## EXERCISE DETAILS
Your answer should hold exactly the lines from the line containing "Cu2FeO4 & I41/amd" through the end of the entries that follow.

Collection entries
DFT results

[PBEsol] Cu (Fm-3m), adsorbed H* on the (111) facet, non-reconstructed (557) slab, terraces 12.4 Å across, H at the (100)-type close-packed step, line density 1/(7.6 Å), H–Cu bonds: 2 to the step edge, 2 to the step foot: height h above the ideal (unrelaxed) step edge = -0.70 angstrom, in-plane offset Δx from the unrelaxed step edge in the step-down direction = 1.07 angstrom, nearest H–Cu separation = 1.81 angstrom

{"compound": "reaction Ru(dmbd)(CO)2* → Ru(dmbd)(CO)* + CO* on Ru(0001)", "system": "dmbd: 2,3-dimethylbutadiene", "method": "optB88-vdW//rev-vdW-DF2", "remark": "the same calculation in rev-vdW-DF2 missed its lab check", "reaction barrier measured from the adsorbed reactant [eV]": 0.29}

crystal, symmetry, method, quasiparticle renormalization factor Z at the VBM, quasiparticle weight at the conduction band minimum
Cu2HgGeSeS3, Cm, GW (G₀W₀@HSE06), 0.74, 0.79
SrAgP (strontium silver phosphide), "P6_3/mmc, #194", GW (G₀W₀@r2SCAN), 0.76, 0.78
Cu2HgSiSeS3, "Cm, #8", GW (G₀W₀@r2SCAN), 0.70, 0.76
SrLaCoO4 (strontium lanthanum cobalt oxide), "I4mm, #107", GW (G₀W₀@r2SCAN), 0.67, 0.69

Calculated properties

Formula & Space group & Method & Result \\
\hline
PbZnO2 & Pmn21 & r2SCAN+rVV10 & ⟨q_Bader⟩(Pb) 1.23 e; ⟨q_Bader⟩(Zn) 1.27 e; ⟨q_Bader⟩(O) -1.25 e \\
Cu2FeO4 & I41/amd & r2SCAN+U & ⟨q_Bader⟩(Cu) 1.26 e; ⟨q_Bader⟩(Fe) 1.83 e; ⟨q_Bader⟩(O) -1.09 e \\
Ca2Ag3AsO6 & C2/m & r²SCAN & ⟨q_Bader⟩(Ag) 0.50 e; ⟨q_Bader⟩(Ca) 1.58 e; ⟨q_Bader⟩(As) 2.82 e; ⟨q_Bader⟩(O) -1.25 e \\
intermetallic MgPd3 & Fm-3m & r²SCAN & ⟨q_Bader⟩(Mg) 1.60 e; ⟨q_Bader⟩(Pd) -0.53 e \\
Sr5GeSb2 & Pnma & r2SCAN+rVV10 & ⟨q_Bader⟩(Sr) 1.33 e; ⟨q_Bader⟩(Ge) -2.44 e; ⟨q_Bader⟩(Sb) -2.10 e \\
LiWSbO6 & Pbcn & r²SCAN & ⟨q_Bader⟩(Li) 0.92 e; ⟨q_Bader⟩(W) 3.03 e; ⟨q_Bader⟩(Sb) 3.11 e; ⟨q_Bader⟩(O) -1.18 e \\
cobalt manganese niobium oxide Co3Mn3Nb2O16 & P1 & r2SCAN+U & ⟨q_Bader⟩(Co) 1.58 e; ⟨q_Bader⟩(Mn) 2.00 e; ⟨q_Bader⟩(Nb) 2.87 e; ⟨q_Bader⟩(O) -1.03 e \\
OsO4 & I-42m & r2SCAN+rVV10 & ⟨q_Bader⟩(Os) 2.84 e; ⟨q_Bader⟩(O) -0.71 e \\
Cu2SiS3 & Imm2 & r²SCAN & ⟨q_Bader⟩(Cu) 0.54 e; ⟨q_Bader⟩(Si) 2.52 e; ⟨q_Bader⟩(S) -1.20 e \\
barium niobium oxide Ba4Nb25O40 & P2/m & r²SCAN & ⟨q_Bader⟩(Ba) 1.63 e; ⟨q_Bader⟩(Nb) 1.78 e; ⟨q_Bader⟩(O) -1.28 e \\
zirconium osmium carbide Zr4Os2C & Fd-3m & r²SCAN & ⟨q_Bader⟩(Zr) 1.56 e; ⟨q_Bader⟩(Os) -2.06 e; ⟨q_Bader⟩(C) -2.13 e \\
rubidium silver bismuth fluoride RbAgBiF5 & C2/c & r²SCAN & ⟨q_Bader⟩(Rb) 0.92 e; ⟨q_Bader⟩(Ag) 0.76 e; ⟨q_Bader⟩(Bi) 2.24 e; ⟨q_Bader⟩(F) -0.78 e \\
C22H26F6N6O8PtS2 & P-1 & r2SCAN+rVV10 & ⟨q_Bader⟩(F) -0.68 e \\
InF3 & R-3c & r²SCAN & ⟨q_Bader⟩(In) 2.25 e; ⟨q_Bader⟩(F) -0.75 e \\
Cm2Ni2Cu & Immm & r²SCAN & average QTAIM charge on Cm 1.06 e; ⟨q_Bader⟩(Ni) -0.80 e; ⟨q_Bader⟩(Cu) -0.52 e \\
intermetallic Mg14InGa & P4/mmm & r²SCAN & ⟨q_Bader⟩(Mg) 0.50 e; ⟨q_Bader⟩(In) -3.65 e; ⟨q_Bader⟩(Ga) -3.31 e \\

## REPLY TO THE EXERCISE
Cu2FeO4 & I41/amd & r2SCAN+U & ⟨q_Bader⟩(Cu) 1.26 e; ⟨q_Bader⟩(Fe) 1.83 e; ⟨q_Bader⟩(O) -1.09 e \\
Ca2Ag3AsO6 & C2/m & r²SCAN & ⟨q_Bader⟩(Ag) 0.50 e; ⟨q_Bader⟩(Ca) 1.58 e; ⟨q_Bader⟩(As) 2.82 e; ⟨q_Bader⟩(O) -1.25 e \\
intermetallic MgPd3 & Fm-3m & r²SCAN & ⟨q_Bader⟩(Mg) 1.60 e; ⟨q_Bader⟩(Pd) -0.53 e \\
Sr5GeSb2 & Pnma & r2SCAN+rVV10 & ⟨q_Bader⟩(Sr) 1.33 e; ⟨q_Bader⟩(Ge) -2.44 e; ⟨q_Bader⟩(Sb) -2.10 e \\
LiWSbO6 & Pbcn & r²SCAN & ⟨q_Bader⟩(Li) 0.92 e; ⟨q_Bader⟩(W) 3.03 e; ⟨q_Bader⟩(Sb) 3.11 e; ⟨q_Bader⟩(O) -1.18 e \\
cobalt manganese niobium oxide Co3Mn3Nb2O16 & P1 & r2SCAN+U & ⟨q_Bader⟩(Co) 1.58 e; ⟨q_Bader⟩(Mn) 2.00 e; ⟨q_Bader⟩(Nb) 2.87 e; ⟨q_Bader⟩(O) -1.03 e \\
OsO4 & I-42m & r2SCAN+rVV10 & ⟨q_Bader⟩(Os) 2.84 e; ⟨q_Bader⟩(O) -0.71 e \\
Cu2SiS3 & Imm2 & r²SCAN & ⟨q_Bader⟩(Cu) 0.54 e; ⟨q_Bader⟩(Si) 2.52 e; ⟨q_Bader⟩(S) -1.20 e \\
barium niobium oxide Ba4Nb25O40 & P2/m & r²SCAN & ⟨q_Bader⟩(Ba) 1.63 e; ⟨q_Bader⟩(Nb) 1.78 e; ⟨q_Bader⟩(O) -1.28 e \\
zirconium osmium carbide Zr4Os2C & Fd-3m & r²SCAN & ⟨q_Bader⟩(Zr) 1.56 e; ⟨q_Bader⟩(Os) -2.06 e; ⟨q_Bader⟩(C) -2.13 e \\
rubidium silver bismuth fluoride RbAgBiF5 & C2/c & r²SCAN & ⟨q_Bader⟩(Rb) 0.92 e; ⟨q_Bader⟩(Ag) 0.76 e; ⟨q_Bader⟩(Bi) 2.24 e; ⟨q_Bader⟩(F) -0.78 e \\
C22H26F6N6O8PtS2 & P-1 & r2SCAN+rVV10 & ⟨q_Bader⟩(F) -0.68 e \\
InF3 & R-3c & r²SCAN & ⟨q_Bader⟩(In) 2.25 e; ⟨q_Bader⟩(F) -0.75 e \\
Cm2Ni2Cu & Immm & r²SCAN & average QTAIM charge on Cm 1.06 e; ⟨q_Bader⟩(Ni) -0.80 e; ⟨q_Bader⟩(Cu) -0.52 e \\
intermetallic Mg14InGa & P4/mmm & r²SCAN & ⟨q_Bader⟩(Mg) 0.50 e; ⟨q_Bader⟩(In) -3.65 e; ⟨q_Bader⟩(Ga) -3.31 e \\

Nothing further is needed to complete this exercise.